TASK INSTRUCTIONS: For each line below that contains the word "constant", return that line.

Recorded data
● ● ● ● ●

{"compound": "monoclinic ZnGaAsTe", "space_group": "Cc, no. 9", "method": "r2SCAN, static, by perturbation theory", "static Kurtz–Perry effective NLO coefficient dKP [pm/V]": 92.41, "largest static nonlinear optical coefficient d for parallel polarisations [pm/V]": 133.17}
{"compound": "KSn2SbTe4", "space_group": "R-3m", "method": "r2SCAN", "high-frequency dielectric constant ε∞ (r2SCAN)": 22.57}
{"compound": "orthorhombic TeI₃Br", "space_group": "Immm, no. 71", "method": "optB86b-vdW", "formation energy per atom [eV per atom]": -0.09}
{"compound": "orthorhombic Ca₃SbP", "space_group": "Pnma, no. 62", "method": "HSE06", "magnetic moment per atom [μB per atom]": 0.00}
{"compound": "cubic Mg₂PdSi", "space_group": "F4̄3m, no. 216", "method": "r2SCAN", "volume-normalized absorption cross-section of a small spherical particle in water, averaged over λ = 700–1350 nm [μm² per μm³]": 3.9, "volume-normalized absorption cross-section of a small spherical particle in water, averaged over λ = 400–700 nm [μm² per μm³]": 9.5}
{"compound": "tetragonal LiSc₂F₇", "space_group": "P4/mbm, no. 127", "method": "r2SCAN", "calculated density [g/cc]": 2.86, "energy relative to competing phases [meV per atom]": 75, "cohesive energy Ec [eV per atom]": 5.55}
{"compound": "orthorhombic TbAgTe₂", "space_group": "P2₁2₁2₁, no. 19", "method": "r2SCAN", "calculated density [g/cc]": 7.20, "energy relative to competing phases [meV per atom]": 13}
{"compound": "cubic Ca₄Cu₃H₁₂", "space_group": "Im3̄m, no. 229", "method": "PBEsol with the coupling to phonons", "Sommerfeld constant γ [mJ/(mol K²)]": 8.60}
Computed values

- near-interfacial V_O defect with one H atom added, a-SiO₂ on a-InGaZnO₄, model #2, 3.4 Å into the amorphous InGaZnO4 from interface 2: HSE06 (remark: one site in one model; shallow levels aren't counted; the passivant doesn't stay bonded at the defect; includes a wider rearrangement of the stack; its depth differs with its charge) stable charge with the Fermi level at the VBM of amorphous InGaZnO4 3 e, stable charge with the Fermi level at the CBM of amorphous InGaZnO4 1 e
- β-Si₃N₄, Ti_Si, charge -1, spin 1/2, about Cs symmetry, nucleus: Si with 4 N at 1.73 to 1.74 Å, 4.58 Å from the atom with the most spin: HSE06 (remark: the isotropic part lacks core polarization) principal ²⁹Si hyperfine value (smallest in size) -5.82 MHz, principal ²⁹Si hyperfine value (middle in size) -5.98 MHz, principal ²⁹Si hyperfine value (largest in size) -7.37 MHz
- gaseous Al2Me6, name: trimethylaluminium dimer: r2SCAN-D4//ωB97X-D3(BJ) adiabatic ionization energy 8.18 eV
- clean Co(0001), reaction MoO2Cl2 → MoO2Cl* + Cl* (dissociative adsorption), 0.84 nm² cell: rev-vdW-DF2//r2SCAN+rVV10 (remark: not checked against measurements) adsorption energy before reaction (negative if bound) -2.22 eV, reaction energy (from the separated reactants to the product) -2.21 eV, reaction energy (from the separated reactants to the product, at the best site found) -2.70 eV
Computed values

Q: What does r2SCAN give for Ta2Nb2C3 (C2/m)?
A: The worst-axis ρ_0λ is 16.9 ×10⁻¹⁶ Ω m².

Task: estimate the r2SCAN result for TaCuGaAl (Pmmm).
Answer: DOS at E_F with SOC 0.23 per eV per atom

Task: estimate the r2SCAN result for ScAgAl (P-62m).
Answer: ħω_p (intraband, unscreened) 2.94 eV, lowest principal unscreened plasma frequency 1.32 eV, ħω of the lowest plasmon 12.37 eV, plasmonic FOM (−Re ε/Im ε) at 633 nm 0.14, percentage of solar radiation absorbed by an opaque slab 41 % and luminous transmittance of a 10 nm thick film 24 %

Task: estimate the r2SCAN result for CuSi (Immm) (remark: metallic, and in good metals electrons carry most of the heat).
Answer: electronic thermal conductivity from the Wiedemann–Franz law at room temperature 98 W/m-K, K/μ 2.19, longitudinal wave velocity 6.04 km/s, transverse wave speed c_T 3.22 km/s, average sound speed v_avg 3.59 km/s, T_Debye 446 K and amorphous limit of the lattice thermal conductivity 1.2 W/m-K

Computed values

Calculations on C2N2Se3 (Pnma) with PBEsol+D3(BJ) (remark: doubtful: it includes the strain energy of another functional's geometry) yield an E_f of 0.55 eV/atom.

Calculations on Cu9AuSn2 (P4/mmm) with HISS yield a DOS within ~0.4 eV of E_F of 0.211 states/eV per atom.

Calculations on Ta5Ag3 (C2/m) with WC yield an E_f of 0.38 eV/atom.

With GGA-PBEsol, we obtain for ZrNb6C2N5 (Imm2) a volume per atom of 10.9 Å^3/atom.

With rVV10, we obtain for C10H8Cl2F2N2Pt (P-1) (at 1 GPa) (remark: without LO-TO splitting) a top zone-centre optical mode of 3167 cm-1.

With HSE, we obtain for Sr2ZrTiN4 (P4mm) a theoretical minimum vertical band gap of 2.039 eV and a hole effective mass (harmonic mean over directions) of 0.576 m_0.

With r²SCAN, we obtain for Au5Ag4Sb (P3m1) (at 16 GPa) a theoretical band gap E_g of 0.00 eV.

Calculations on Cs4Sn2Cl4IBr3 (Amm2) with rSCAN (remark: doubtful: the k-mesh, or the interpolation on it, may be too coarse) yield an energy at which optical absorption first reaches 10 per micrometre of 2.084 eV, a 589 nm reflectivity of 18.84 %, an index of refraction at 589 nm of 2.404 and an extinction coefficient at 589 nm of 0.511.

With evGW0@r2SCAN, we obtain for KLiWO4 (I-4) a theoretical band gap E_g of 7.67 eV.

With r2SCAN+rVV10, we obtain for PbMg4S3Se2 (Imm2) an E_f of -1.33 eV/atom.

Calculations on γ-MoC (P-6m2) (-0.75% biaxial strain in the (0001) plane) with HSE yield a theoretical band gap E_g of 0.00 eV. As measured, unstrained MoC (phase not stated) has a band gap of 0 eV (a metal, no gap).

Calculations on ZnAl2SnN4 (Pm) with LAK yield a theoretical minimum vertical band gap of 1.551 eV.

● ● ● ● ●

YOUR RESPONSE:
{"compound": "KSn2SbTe4", "space_group": "R-3m", "method": "r2SCAN", "high-frequency dielectric constant ε∞ (r2SCAN)": 22.57}
{"compound": "cubic Ca₄Cu₃H₁₂", "space_group": "Im3̄m, no. 229", "method": "PBEsol with the coupling to phonons", "Sommerfeld constant γ [mJ/(mol K²)]": 8.60}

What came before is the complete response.